— GOAL OF THE EXERCISE —
In the records that follow, find the line with "non-crystalline SiO2 with"; from there, retype every line exactly through the line with "individual Y atom", which also belongs to the answer.

Source data
= Beginning of Section =
Simulation summary

an interstitial Ir atom in OSG (SiCOH) with two methyl groups per three Si atoms (q = -1, average of the lowest-energy sites of the cells) was studied in DFT-r2SCAN (remark: this method missed its lab check; the glass is a bond-switching model), where its dNN of Ir equals 1.69 angstrom.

First-principles data

crystal	space group	system	theory	remark	result
a-InGaZnO4 at a low density of 4.75 g/cm³	-	H atom (of a hydroxyl; nearest O at 0.965 and 2.66 Å; its O has Zn at 2.11 Å (which has 3 O), In at 2.16 Å (5 O), Ga at 2.28 Å (5 O)) at interstitial H (charge -1; as a hydroxyl; nearest metals Zn at 2.6 Å, In at 2.7 Å, Ga at 2.7 Å, Zn at 2.8 Å and Ga at 2.9 Å)	DFT-r2SCAN	such values missed their lab check, which had only other elements; a learned potential made the glass; metals trap two of the electrons, and in HSE06 such forms are almost never as stable as charge +1; includes a lasting rearrangement of the glass	NQCC C_Q for ²H 0.303 MHz; asymmetry parameter η of the electric field gradient tensor 0.04
monoclinic OsSc3C4	C2/m, no. 12	r²SCAN geometry, b < c < a setting	r2SCAN + SOC + Boltzmann transport with a constant mean free path	not checked against measurements	three-axis average of the transverse orbital MR at a field-mean free path product of 100 T nm 1.4 %; three-axis average of the transverse orbital MR at a field-mean free path product of 1000 T nm 53 %; orbital Δρ/ρ (B ∥ I, three-axis average, Bℓ = 100 T nm) 0.67 %; orbital Δρ/ρ (B ∥ I, three-axis average, Bℓ = 1000 T nm) 17 %
non-crystalline SiO2 with 4.1 surface OH groups per square nanometer	-	bis(ethylcyclopentadienyl)ruthenium adsorbed on a full inhibitor layer of bis(dimethylamino)dimethylsilane (bound by SiMe2(NMe2)2 + H* → SiC4H12N* + C2H7N; 2.1 per nm²), less one molecule per cell,, cell footprint 1.45 nm²	r2SCAN+rVV10	one patch of a glass that a learned potential made; the reference layer relaxed to a lower form; the slab has a lower form	nearest-neighbour distance from the molecule's H to surface Si 2.91 angstrom; height of the precursor Ru atom above the topmost heavy atom of the undisturbed layer 0.3 angstrom; net molecular charge in the adsorbed state (Bader partitioning) 0.01 e
individual Y atom on a free-standing graphene membrane with one C vacancy, its 3 undercoordinated neighbours replaced by N	-	-	HSE06+rVV10 on r2SCAN+rVV10 geometries	the same calculation in r2SCAN+rVV10 missed its lab check	adsorption energy at the most stable site, relative to the isolated atom (positive = bound) 6.35 eV; energy change from an adatom on the pristine sheet to the most stable site -4.66 eV
AlN(0001)-(2×2)-Al_ad, clean surface	-	reaction GaCl(g) → GaCl* (adsorption of a growth species), cell cross-section 1.00 nm² parallel to the surface	ωB97M-V//r2SCAN+rVV10	not checked against measurements; includes a rearrangement of the surface	adsorption energy E_ads (negative if bound) -2.23 eV
CHCO(ads) → CH(ads) + CO(ads) on Mo(111)	-	-	harmonic transition-state theory on RPBE//rev-vdW-DF2	-	log₁₀ of the forward rate constant kf (s⁻¹) at 200 °C 8.5; log₁₀ of the forward rate constant kf (s⁻¹) at 300 °C 9.3; log₁₀ of the forward rate constant kf (s⁻¹) at 400 °C 9.9; lg(k_rev/s⁻¹) at 300 °C, site-normalised, unit coverages 9.8
Li adatom on L12 Al3Li(111) (Al/Li-terminated)	-	most stable rearrangement of the surface atoms found with 1×1 periodicity	PBEsol + transition-state theory with r2SCAN vibrations	the same calculation in r2SCAN missed its lab check on pure metals' adatoms; this form of the face wouldn't be stable in equilibrium	log10[Dd (cm²/s)] across [10-1] at T = 300 °C -4.2
CH2CCHC/Ru(10-11)	-	-	rev-vdW-DF2	-	smallest bond length between C of the adsorbate and Ru of the surface 2.08 angstrom; d_max(C-C) within the adsorbate 1.46 angstrom; internal C-H bond length of the adsorbate 1.10 angstrom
Simulation summary

An N atom (in C6H17HfN2; bonded to 2 C and Hf, and to Hf of the surface) of the adsorbed product of the step O-Hf(NEtMe)3* → O-HfH(NEtMe)2* + MeN=CHMe (earlier: Hf(NEtMe)4 binds at O-H and loses NEtMe as HNEtMe) on hydroxylated monoclinic HfO2 (-111) facet with 2.3 terminal OH and 2.3 μ-OH groups per nm² (coverage 0.76 × 10¹⁴ cm⁻²) was studied in r2SCAN on r2SCAN+rVV10 geometries (remark: the product may have lower forms), where its Bader effective charge of nitrogen in the ground state equals -1.30 e, its final-state Bader charge of N, including the core-hole charge equals -1.21 e and its change in adsorbate Bader electron population from the ground state to the core-hole state (overestimates electron transfer) equals 0.22.
A surface N atom (bonded to 2 H and Si, and to Zn of the adsorbate; level with the adsorbate-free surface's top heavy atom) beside intact adsorbed ZnMe2 on β-Si3N4(0001) termination carrying 6.0 NH2 + 6.0 NH per nm² (coverage 0.67 × 10¹⁴ cm⁻²) was studied in r2SCAN on r2SCAN+rVV10 geometries, where its Bader effective charge of nitrogen in the ground state equals -1.60 e and its final-state Bader charge of N, including the core-hole charge equals -1.45 e.
F on O's site next to N on O's site in Si2N2O (Cmc21) (charge 0) was studied in r2SCAN, where its Bader partial charge q on one nitrogen atom lying 1.6 Å from the defect center equals -2.23 e, its average Bader charge of 2 Si atoms 2.1 Å from the defect center equals 3.10 e, its average Bader charge of 2 N atoms 2.3 Å from the defect center equals -2.30 e, its average Bader charge of 2 Si atoms 2.3 Å from the defect center equals 3.08 e, its average Bader charge of 2 N atoms 2.6 Å from the defect center equals -2.30 e and its average Bader charge of 2 N atoms 3.4 Å from the defect center equals -2.31 e.
Within r2SCAN on r2SCAN+rVV10 geometries, a surface N atom (bonded to 5 Ti, and to Mo of the adsorbate; 0.1 Å above the adsorbate-free surface's top heavy atom) beside intact adsorbed MoCl5 on clean (100)-oriented TiN surface (coverage 0.86 × 10¹⁴ cm⁻²) (remark: may be in another magnetic state) is found to have a Bader effective charge of nitrogen in the ground state of -1.81 e.
An N atom (bonded to 2 C and In, and to Zn of the surface) of intact adsorbed In(NMe2)3 on clean amorphous InGaZnO4 (coverage 0.86 × 10¹⁴ cm⁻²) was studied in r2SCAN on r2SCAN+rVV10 geometries (remark: one small patch, and a learned potential made the glass), where its Bader effective charge of nitrogen in the ground state equals -1.22 e, its final-state Bader charge of N, including the core-hole charge equals -1.19 e and its change in adsorbate Bader electron population from the ground state to the core-hole state (overestimates electron transfer) equals 0.28.
Within r2SCAN on r2SCAN+rVV10 geometries, an N atom (bonded to 2 C and Hf, and to Mo of the surface; one of 2 alike) of intact adsorbed HfCp(NMe2)3 on Mo(110), with half a layer of O in threefold hollows (2×1) (coverage 0.89 per nm²) (remark: at best metastable, as a reacted form is lower) is found to have a Bader effective charge of nitrogen in the ground state of -1.23 e, a final-state Bader charge of N, including the core-hole charge of -1.19 e, a change in adsorbate Bader electron population from the ground state to the core-hole state (overestimates electron transfer) of 0.49 and a spread of the N 1s initial-state shifts across like atoms (highest minus lowest) of 0.23 eV.
Within r2SCAN on r2SCAN+rVV10 geometries, an N atom (in a molecule with no bond to the surface; bonded to H and 2 C; accepting an H bond from O) of intact adsorbed HNMe2 on a-SiO2 (4.1 OH/nm²) (coverage 0.69 × 10¹⁴ cm⁻²) (remark: one small patch, and a learned potential made the glass; the surface is metastable, as it has a lower form; at best metastable, as a reacted form is lower) is found to have a Bader effective charge of nitrogen in the ground state of -1.15 e, a final-state Bader charge of N, including the core-hole charge of -1.16 e and a change in adsorbate Bader electron population from the ground state to the core-hole state (overestimates electron transfer) of 0.12.
Within r2SCAN, C on N's site next to a vacancy of N in BN (F-43m) (charge 0) is found to have an average Bader charge of 2 N atoms 2.8 Å from the defect center of -2.21 e, an average Bader charge of 2 N atoms 3.3 Å from the defect center of -2.21 e, an average Bader charge of 2 N atoms 3.4 Å from the defect center of -2.21 e and a Bader partial charge q on one nitrogen atom lying 3.8 Å from the defect center of -2.21 e.
The (As_N + As_N) complex in GaN (charge 0, atom: N with 4 Ga at 1.91 to 1.95 Å, 3.4 Å from the defect) was studied in r2SCAN, where its ground-state partial charge on nitrogen from Bader analysis equals -1.61 e and its shift in the QTAIM atomic charge of N from its value in the defect-free crystal equals 0.00 e.
An N atom (in C2H6N; bonded to 2 C, and to 2 Ru of the surface) of the adsorbed product of the step SiMe3(NMe2) → SiMe3* + NMe2* on Ru(0001), with a quarter layer of O in hcp hollows (2×2) (coverage 0.99 per nm²) was studied in r2SCAN on r2SCAN+rVV10 geometries (remark: the product may have lower forms), where its Bader effective charge of nitrogen in the ground state equals -1.04 e, its final-state Bader charge of N, including the core-hole charge equals -1.12 e and its change in adsorbate Bader electron population from the ground state to the core-hole state (overestimates electron transfer) equals 0.68.
Within r2SCAN on r2SCAN+rVV10 geometries, an N atom (bonded to 2 C and Si, and to Al of the surface) of intact adsorbed SiMe3(NMe2) on clean (10-10)-oriented AlN surface (coverage 1.08 × 10¹⁴ cm⁻²) (remark: at best metastable, as a reacted form is lower) is found to have a Bader effective charge of nitrogen in the ground state of -1.56 e, a final-state Bader charge of N, including the core-hole charge of -1.36 e and a change in adsorbate Bader electron population from the ground state to the core-hole state (overestimates electron transfer) of 0.15.
An N atom (bonded to O and N, and to Rh of the surface) of intact adsorbed N2O on pristine Rh(111) (coverage 1.01 × 10¹⁴ cm⁻²) was studied in r2SCAN on r2SCAN+rVV10 geometries (remark: at best metastable, as a reacted form is lower), where its Bader effective charge of nitrogen in the ground state equals 0.20 e, its final-state Bader charge of N, including the core-hole charge equals -0.26 e and its change in adsorbate Bader electron population from the ground state to the core-hole state (overestimates electron transfer) equals 1.02.
An N atom (bonded to 3 C; one of 2 alike) of intact adsorbed 1,3-dimethylimidazol-2-ylidene on Si(100)-(2×1), with one Cl on each dimer atom (coverage 0.85 per nm²) was studied in r2SCAN on r2SCAN+rVV10 geometries (remark: a bond of the surface opens; less sure, as electrons probably drifted into a level that the hole pulls down), where its final-state Bader charge of N, including the core-hole charge equals -1.21 e and its change in adsorbate Bader electron population from the ground state to the core-hole state (overestimates electron transfer) equals 0.31.
An N atom (bonded to 2 H, and to 2 Ta of the surface) of intact adsorbed NH2 on bare cubic TaN(100), distorted (coverage 0.65 per nm²) was studied in r2SCAN on r2SCAN+rVV10 geometries (remark: the thin slab distorts; the surface is metastable, as it has a lower form), where its Bader effective charge of nitrogen in the ground state equals -1.35 e, its final-state Bader charge of N, including the core-hole charge equals -1.32 e and its change in adsorbate Bader electron population from the ground state to the core-hole state (overestimates electron transfer) equals 0.48.
An N atom (bonded to 2 H and C, and to Ru of the surface) of intact adsorbed aniline on clean (110)-oriented RuAl surface (coverage 1.00 × 10¹⁴ cm⁻²) was studied in r2SCAN on r2SCAN+rVV10 geometries, where its Bader effective charge of nitrogen in the ground state equals -1.21 e, its final-state Bader charge of N, including the core-hole charge equals -1.28 e and its change in adsorbate Bader electron population from the ground state to the core-hole state (overestimates electron transfer) equals 0.63.
An N atom (bonded to 3 C and Al) of intact adsorbed AlH3(NMe3) on clean (110)-oriented NiAl surface (coverage 1.08 × 10¹⁴ cm⁻²) was studied in r2SCAN on r2SCAN+rVV10 geometries (remark: the hole is probably overscreened in this small cell), where its final-state Bader charge of N, including the core-hole charge equals -1.20 e and its change in adsorbate Bader electron population from the ground state to the core-hole state (overestimates electron transfer) equals 0.46.
An N atom (bonded to N) of intact adsorbed N2 on p(2×2)-O/Ir(111) (0.25 ML, fcc hollow) (coverage 0.98 × 10¹⁴ cm⁻²) was studied in r2SCAN on r2SCAN+rVV10 geometries, where its Bader effective charge of nitrogen in the ground state equals 0.38 e, its final-state Bader charge of N, including the core-hole charge equals -0.56 e and its change in adsorbate Bader electron population from the ground state to the core-hole state (overestimates electron transfer) equals 0.95.
An N atom (in C4H12N2Sn; bonded to 2 C and Sn, and to W of the surface) of reacted Sn(NMe2)4 (split into C4H12N2Sn (on W) and 2 × C2H6N (on W)) on bare W(110) (coverage 0.88 per nm²) was studied in r2SCAN on r2SCAN+rVV10 geometries (remark: other products may be lower), where its Bader effective charge of nitrogen in the ground state equals -1.27 e, its final-state Bader charge of N, including the core-hole charge equals -1.21 e and its change in adsorbate Bader electron population from the ground state to the core-hole state (overestimates electron transfer) equals 0.67.
An N atom (bonded to 2 C and Si, and to Al of the surface) of intact adsorbed SiH3(NiPr2) on pristine α-Al2O3(0001) (coverage 0.73 × 10¹⁴ cm⁻²) was studied in r2SCAN on r2SCAN+rVV10 geometries (remark: at best metastable, as a reacted form is lower), where its Bader effective charge of nitrogen in the ground state equals -1.56 e, its final-state Bader charge of N, including the core-hole charge equals -1.36 e and its change in adsorbate Bader electron population from the ground state to the core-hole state (overestimates electron transfer) equals 0.12.
An N atom (bonded to N and O, and to Si of the surface) of intact adsorbed N2O on clean NiSi(010) (Pnma setting, b the shortest axis) (coverage 0.89 × 10¹⁴ cm⁻²) was studied in r2SCAN on r2SCAN+rVV10 geometries (remark: the thin slab distorts; the surface is metastable, as it has a lower form; at best metastable, as a reacted form is lower; a bond of the surface opens), where its Bader effective charge of nitrogen in the ground state equals -0.39 e, its final-state Bader charge of N, including the core-hole charge equals -0.57 e and its change in adsorbate Bader electron population from the ground state to the core-hole state (overestimates electron transfer) equals 0.85.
= End of Section =
— RESPONSE BOX —
non-crystalline SiO2 with 4.1 surface OH groups per square nanometer	-	bis(ethylcyclopentadienyl)ruthenium adsorbed on a full inhibitor layer of bis(dimethylamino)dimethylsilane (bound by SiMe2(NMe2)2 + H* → SiC4H12N* + C2H7N; 2.1 per nm²), less one molecule per cell,, cell footprint 1.45 nm²	r2SCAN+rVV10	one patch of a glass that a learned potential made; the reference layer relaxed to a lower form; the slab has a lower form	nearest-neighbour distance from the molecule's H to surface Si 2.91 angstrom; height of the precursor Ru atom above the topmost heavy atom of the undisturbed layer 0.3 angstrom; net molecular charge in the adsorbed state (Bader partitioning) 0.01 e
individual Y atom on a free-standing graphene membrane with one C vacancy, its 3 undercoordinated neighbours replaced by N	-	-	HSE06+rVV10 on r2SCAN+rVV10 geometries	the same calculation in r2SCAN+rVV10 missed its lab check	adsorption energy at the most stable site, relative to the isolated atom (positive = bound) 6.35 eV; energy change from an adatom on the pristine sheet to the most stable site -4.66 eV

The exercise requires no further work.